▶ [Problem]
From the entries that follow, reproduce exactly and only the lines from the line with "Al(CH3CH(CH2)CH3)Cl* decomposition to" to the line with "CH2NH* dissociation to", endpoints included.

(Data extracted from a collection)
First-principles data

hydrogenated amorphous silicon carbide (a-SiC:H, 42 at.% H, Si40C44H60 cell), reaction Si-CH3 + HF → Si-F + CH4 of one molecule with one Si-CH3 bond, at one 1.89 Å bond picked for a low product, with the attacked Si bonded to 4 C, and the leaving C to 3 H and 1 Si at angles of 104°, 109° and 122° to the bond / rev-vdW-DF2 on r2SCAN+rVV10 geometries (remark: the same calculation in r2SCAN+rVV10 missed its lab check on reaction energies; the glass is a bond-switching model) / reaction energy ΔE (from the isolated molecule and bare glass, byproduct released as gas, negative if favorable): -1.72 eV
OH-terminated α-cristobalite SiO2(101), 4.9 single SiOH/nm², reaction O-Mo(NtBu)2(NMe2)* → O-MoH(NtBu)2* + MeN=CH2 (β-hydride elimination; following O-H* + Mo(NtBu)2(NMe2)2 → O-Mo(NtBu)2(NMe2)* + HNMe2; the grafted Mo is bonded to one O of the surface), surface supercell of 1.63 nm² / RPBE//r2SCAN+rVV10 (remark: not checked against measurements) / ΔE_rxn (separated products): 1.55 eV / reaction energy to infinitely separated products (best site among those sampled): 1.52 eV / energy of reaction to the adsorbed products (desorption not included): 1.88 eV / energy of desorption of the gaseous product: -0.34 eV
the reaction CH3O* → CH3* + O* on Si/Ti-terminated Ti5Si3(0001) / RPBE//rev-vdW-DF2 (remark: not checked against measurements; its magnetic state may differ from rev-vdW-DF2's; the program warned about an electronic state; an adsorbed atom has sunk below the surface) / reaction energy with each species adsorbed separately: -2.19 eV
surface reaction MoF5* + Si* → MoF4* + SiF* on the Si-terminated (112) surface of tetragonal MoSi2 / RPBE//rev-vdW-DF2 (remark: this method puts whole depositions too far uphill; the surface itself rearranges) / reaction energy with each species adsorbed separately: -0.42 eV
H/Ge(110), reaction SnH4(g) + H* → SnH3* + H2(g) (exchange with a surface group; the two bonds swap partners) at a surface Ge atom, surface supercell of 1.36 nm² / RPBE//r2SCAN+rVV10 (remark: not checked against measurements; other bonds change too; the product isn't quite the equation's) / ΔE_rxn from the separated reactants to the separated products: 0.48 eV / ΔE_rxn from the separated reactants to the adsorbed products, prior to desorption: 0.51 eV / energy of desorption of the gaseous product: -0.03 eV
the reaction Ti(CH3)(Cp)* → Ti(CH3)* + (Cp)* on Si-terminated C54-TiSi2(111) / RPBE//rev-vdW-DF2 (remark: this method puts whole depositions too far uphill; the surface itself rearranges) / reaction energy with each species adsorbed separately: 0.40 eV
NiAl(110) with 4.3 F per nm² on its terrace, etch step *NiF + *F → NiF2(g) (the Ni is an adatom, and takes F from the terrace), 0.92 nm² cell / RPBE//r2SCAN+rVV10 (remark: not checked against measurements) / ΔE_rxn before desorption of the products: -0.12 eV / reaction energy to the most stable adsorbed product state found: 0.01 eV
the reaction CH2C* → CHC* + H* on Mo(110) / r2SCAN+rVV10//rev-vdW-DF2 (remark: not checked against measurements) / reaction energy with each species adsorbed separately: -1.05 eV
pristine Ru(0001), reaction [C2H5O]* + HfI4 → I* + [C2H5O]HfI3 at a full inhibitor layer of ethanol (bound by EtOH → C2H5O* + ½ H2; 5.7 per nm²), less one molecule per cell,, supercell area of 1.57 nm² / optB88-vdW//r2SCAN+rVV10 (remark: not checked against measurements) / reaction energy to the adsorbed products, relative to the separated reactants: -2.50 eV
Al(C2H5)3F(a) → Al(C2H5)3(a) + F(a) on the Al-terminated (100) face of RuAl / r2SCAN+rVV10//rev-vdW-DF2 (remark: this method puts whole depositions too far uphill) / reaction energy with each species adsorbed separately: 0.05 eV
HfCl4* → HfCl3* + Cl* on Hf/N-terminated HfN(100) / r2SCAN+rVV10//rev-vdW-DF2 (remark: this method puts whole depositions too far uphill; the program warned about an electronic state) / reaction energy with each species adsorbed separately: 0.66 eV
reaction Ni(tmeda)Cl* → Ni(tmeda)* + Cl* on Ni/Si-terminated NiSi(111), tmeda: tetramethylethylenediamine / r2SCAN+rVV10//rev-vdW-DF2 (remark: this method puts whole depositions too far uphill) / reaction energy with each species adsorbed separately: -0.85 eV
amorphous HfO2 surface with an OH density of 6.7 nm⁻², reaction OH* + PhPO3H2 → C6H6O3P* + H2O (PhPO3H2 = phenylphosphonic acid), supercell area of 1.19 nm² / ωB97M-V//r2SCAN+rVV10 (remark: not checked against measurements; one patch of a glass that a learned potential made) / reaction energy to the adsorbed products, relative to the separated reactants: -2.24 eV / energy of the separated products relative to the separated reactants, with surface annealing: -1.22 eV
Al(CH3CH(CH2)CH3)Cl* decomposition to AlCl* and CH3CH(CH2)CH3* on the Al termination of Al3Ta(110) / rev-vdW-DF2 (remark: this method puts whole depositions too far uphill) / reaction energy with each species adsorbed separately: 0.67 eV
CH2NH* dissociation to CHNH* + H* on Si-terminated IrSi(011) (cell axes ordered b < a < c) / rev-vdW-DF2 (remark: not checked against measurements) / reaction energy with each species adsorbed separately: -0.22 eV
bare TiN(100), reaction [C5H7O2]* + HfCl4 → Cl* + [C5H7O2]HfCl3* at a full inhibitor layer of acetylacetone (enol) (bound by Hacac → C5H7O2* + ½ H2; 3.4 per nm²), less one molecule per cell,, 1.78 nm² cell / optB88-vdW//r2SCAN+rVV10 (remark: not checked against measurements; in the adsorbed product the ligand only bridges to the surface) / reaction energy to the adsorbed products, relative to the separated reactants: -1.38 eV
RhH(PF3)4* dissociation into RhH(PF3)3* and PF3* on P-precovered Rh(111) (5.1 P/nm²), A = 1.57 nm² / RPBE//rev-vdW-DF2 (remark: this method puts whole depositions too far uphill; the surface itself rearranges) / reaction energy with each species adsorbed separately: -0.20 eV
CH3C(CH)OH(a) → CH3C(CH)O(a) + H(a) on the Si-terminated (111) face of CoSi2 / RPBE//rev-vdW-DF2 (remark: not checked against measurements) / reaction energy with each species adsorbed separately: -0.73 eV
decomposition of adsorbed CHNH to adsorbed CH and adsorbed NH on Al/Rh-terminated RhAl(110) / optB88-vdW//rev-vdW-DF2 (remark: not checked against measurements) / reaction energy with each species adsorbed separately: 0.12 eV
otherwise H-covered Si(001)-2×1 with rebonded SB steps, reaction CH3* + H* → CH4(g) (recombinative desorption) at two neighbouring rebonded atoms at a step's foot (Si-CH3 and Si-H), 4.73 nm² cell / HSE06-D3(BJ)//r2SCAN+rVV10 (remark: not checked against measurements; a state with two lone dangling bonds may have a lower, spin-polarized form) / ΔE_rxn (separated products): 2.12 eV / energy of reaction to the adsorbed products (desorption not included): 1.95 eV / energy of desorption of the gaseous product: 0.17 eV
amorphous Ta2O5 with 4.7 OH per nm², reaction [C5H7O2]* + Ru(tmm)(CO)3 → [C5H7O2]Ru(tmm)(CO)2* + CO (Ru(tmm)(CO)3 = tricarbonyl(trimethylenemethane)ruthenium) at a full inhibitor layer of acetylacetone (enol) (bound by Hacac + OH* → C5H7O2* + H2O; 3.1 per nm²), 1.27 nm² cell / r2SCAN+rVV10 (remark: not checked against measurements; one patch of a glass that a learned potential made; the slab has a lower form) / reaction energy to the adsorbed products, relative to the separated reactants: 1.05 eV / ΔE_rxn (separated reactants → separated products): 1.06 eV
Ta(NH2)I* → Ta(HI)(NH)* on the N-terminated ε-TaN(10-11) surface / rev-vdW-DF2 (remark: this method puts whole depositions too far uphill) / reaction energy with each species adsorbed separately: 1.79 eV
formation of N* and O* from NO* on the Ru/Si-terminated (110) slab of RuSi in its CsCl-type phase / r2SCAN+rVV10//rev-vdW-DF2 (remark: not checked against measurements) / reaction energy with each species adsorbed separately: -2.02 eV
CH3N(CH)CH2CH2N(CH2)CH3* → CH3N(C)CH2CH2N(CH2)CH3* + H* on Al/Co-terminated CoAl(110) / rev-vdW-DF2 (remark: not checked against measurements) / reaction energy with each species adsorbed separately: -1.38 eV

▶ [Response]
Al(CH3CH(CH2)CH3)Cl* decomposition to AlCl* and CH3CH(CH2)CH3* on the Al termination of Al3Ta(110) / rev-vdW-DF2 (remark: this method puts whole depositions too far uphill) / reaction energy with each species adsorbed separately: 0.67 eV
CH2NH* dissociation to CHNH* + H* on Si-terminated IrSi(011) (cell axes ordered b < a < c) / rev-vdW-DF2 (remark: not checked against measurements) / reaction energy with each species adsorbed separately: -0.22 eV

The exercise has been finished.